_Problem requirements_:
Pick out each line in these entries that contains the string "wurtzite".

(Stored items)

Approximate values: calculated results with some random noise added.

Question: For Cl migration by the interstitial mechanism in Si (Fd-3m, diamond-cubic, charge +1) (remark: The program warned of excitonic_instability at the lowest form or on the highest hop, so an electronic state may not be the lowest; At the highest saddle the closed shell isn't the lowest electronic state), what is the 3D migration barrier in approximate HSE06? Answer: 2.3 eV.
System: diffusion of the Al_B-v_B complex in BN (F-43m, zinc-blende, 3- charge state); functional: approximate HSE06; 3D migration barrier: about 3.04 eV.
This section concerns interstitial Cu diffusion in ordered In0.5Ga0.5As (P-4m2, ordered zinc-blende, 1+ charge state) (remark: The lowest form's or the saddle's largest moves, in the smaller cell and then in HSE06, add up to over 0.8 Å, so HSE06's value is less sure), whose E_mig within the (0 0 1) plane in approximate r2SCAN is 0.4 eV.
The 3D migration barrier obtained with approximate r2SCAN for interstitial O diffusion in CdTe (F-43m, zinc-blende, neutral charge state) is 1.19 eV.
Method: approximate HSE06; property: 3D migration barrier; structure: As migration by the interstitial mechanism in AlN (P63mc, wurtzite, charge -1); value: 1.83 eV.
For reference, the approximate r2SCAN migration energy along [0 0 1] for interstitial As diffusion in ordered Hf0.5Zr0.5O2 (Pc, ordered ferroelectric, 1- charge state) is 0.99 eV.
Turning to diffusion of the C_Si-v_Si complex in Si (Fd-3m, diamond-cubic, neutral charge state, unpaired electrons: 2) (remark: If the spin changes on the way, to 0 unpaired electrons, the barrier in r2SCAN could be as low as 2.46 eV; If the spin changes on the way, to 0 unpaired electrons, the barrier in HSE06 could be as low as 2.37 eV), the approximate HSE06 3D migration barrier amounts to about 2.6 eV.
In approximate HSE06, the E_mig within the (0 0 1) plane associated with interstitial Si diffusion in BN (P6_3/mmc, hexagonal, 2+ charge state) is about 0.89 eV.
For Ar migration by the interstitial mechanism in SnO (P4/nmm, tetragonal, charge 0) (remark: The lowest form's or the saddle's largest moves, in the smaller cell and then in HSE06, add up to over 0.8 Å, so HSE06's value is less sure), the E_mig within the (0 0 1) plane at the approximate HSE06 level of theory is 0.18 eV.
According to approximate r2SCAN, the E_mig within the (0 0 1) plane for interstitial Sb diffusion in BeO (P6_3mc, wurtzite, 1- charge state) equals about 1.01 eV.

Surrogate-model predictions

hexagonal Hf5Si3(10-10) on tetragonal MnF2(100) by estimated r2SCAN+rVV10 (remark: this method failed a lab check: work of separation) -> work of separation 2.52 J/m²
Pm-3m HoHg(111) on P63/mmc Os(10-11) by estimated r2SCAN+rVV10 -> work of separation 3.79 J/m²
olivine-type BeAl2O4(100) on tetragonal AgAlSe2(110) by estimated r2SCAN+rVV10 -> work of separation 1.96 J/m²
tetragonal NaMgAs(101) on tetragonal BiOCl(001) by estimated r2SCAN+rVV10 -> work of separation 0.38 J/m²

Estimated by a model fitted to DFT

crystal  space group  system  theory  migration energy [eV]
ZnTe  F-43m  interstitial Ru atom in charge state +1, zinc-blende  ML-HSE06  0.7
Si  Fd-3m  mobile interstitial Zr, q = 0, diamond-cubic  surrogate r2SCAN  2.21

Surrogate-model predictions

surrogate r²SCAN+rVV10 run on PtGe2(101)/Ag(110) interface finished: work of separation = 1.8 J/m²
surrogate r²SCAN+rVV10 run on tetragonal PbTiO3(100)/CaO(100) interface finished: work of separation = 1.1 J/m²
surrogate r²SCAN+rVV10 run on MgB2(10-10)/MgPd(100) interface finished: work of separation = 3.2 J/m²
surrogate r²SCAN+rVV10 run on VN(100)/TaAs(103) interface finished: work of separation = 1.2 J/m²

About these data: all values are estimated by a machine-learned model of the named method and are neither calculated nor measured. Some random noise has been added.

For the complex formed when interstitial H joins the vacancy-centred Bi4V cluster in germanium (remark: all defects neutral), the interstitial trapping energy expected from estimated HSE06 is 0.45 eV.
Entry for a pair of adjacent defects in SiGe comprising C at an interstitial site and a single Au atom replacing Ge: estimated HSE06 neutral complex binding energy = 1.08 eV.
In the estimated HSE06 description of a single Mg2Sb2V defect in Ge (Fd-3m), the total neutral-cluster binding energy is about 5.56 eV.
Question: For the first-neighbour pair formed by interstitial Pt and the Cr interstitial in Ge (Fd-3m) (remark: all defects neutral), what is the pairwise binding energy in estimated HSE06? Answer: 1.04 eV.
Going by estimated HSE06, the defect-pair binding energy (all species neutral, positive for attraction) for one O atom in an interstitial position paired with Br occupying one Si site at nearest-neighbour distance in SiGe, ordered as zinc blende (the real alloy is random) should be 0.9 eV.
With the estimated HSE06 functional, the pair stabilization energy (energy saved by combining two neutral defects into a neutral complex) for a pair of adjacent defects in Ge comprising a substitutional Co atom and the Pd interstitial works out to about 1.4 eV.
Entry for a vacancy decorated with two Bi and one Sn on adjacent substitutional sites in Si (Fd-3m): estimated HSE06 total neutral-cluster binding energy = 4.81 eV.
Estimated HSE06 puts the association energy (energy released on pairing, with all species neutral) for one Co atom in place of a host Si atom directly beside P substituting for Si in SiGe at 1.1 eV.
For the complex formed when an extra vanadium atom between lattice sites joins a vacancy decorated with three In on adjacent substitutional sites in Ge (Fd-3m), estimated HSE06 gives the incremental binding energy (separate cluster and interstitial minus the combined complex, all neutral) as 2.28 eV.
The table lists the estimated HSE06 pair binding strength (energy by which the neutral pair lies below its separate neutral constituents) for N at a site normally held by Ge adjacent to substitutional S in germanium as 2.05 eV.
Estimated HSE06 puts the pair dissociation energy (energy needed to split the neutral pair into isolated neutral defects) for the first-neighbour pair formed by an interstitial F atom and one Pt atom in an interstitial position in germanium at 1.5 eV.
System: a single Re atom replacing Ge paired with a single Fe atom replacing Ge at nearest-neighbour distance in SiGe; functional: estimated HSE06; pair binding strength (energy by which the neutral pair lies below its separate neutral constituents): 0.34 eV.
Based on estimated HSE06, the cluster binding energy (isolated neutral vacancy and dopants minus the neutral cluster) for the vacancy-centred Mg3SbV cluster in Ge is estimated at about 5.1 eV.
Based on estimated HSE06, the attachment energy (one extra neutral interstitial joining a neutral cluster, positive if bound) for the defect in silicon made by adding one F atom in an interstitial position to the CV cluster is estimated at 2.93 eV.

Estimated by a model fitted to DFT

## alpha-quartz SiO2, Al on Si's site next to a vacancy of Si
surrogate HSE06 results
complex binding energy, Al_Si(-1) + v_Si(0) → Al_Si–v_Si(-1): 0.98 eV

## HfZrO4 (Pc), Be interstitial immediately neighbouring Y occupying one Zr site, an ordered alloy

_Response area_:
Method: approximate HSE06; property: 3D migration barrier; structure: As migration by the interstitial mechanism in AlN (P63mc, wurtzite, charge -1); value: 1.83 eV.
According to approximate r2SCAN, the E_mig within the (0 0 1) plane for interstitial Sb diffusion in BeO (P6_3mc, wurtzite, 1- charge state) equals about 1.01 eV.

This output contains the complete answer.